> THE PROBLEM
In the data, extract each line that holds the string "which".

> SUPPLIED INFORMATION
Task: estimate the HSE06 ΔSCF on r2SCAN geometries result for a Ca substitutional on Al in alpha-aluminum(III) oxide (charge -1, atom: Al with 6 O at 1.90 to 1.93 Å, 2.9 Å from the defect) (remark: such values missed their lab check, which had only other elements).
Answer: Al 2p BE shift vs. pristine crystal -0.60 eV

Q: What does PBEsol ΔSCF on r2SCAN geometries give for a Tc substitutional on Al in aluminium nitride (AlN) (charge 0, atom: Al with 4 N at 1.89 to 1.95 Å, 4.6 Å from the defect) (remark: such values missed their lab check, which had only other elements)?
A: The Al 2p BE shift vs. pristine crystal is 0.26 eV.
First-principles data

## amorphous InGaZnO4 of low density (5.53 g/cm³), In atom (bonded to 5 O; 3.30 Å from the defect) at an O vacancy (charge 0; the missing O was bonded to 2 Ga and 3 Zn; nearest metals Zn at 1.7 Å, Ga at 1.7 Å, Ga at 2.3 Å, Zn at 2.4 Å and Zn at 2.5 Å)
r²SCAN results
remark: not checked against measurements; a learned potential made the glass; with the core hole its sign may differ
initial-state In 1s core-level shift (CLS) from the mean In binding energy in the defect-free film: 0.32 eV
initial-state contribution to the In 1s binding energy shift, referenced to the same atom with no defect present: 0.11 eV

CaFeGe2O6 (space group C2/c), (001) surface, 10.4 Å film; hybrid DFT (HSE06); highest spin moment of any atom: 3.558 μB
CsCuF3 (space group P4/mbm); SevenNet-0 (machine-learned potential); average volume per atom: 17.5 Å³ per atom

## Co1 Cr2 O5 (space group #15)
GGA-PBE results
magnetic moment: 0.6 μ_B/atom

==

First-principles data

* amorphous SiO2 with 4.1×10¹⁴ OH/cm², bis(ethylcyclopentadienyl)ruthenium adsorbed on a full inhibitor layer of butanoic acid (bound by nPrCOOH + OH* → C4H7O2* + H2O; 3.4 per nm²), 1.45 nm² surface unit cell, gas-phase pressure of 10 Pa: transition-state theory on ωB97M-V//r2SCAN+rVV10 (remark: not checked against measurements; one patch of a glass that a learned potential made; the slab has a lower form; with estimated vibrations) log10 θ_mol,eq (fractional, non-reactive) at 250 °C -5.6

> ANSWER AREA
Task: estimate the HSE06 ΔSCF on r2SCAN geometries result for a Ca substitutional on Al in alpha-aluminum(III) oxide (charge -1, atom: Al with 6 O at 1.90 to 1.93 Å, 2.9 Å from the defect) (remark: such values missed their lab check, which had only other elements).
Q: What does PBEsol ΔSCF on r2SCAN geometries give for a Tc substitutional on Al in aluminium nitride (AlN) (charge 0, atom: Al with 4 N at 1.89 to 1.95 Å, 4.6 Å from the defect) (remark: such values missed their lab check, which had only other elements)?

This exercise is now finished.